Activity: Only the lines from the one containing "remark: not checked" through the final line of the entries below are wanted, each copied exactly.

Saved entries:
- Opening Delimiter -

## InGaZnO4 quenched into the amorphous state at 270 K ps⁻¹, Ga atom (bonded to 4 O; 3.63 Å from the defect) at interstitial H (charge +1; as a hydroxyl; nearest metals Zn at 2.4 Å, Zn at 2.5 Å, Ga at 2.6 Å, In at 2.8 Å and Zn at 2.8 Å)
r²SCAN results
remark: not checked against measurements; a learned potential made the glass; includes a lasting rearrangement of the glass; without the cell's charged background, about 0.2 eV higher per unit of positive charge; with the core hole its sign may differ
Ga 1s binding energy shift without final-state effects, relative to the Ga average in the defect-free film: 0.00 eV
Ga 1s binding energy shift in the initial-state approximation, relative to the same atom without the defect: 0.12 eV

- Closing Delimiter -

Result:
remark: not checked against measurements; a learned potential made the glass; includes a lasting rearrangement of the glass; without the cell's charged background, about 0.2 eV higher per unit of positive charge; with the core hole its sign may differ
Ga 1s binding energy shift without final-state effects, relative to the Ga average in the defect-free film: 0.00 eV
Ga 1s binding energy shift in the initial-state approximation, relative to the same atom without the defect: 0.12 eV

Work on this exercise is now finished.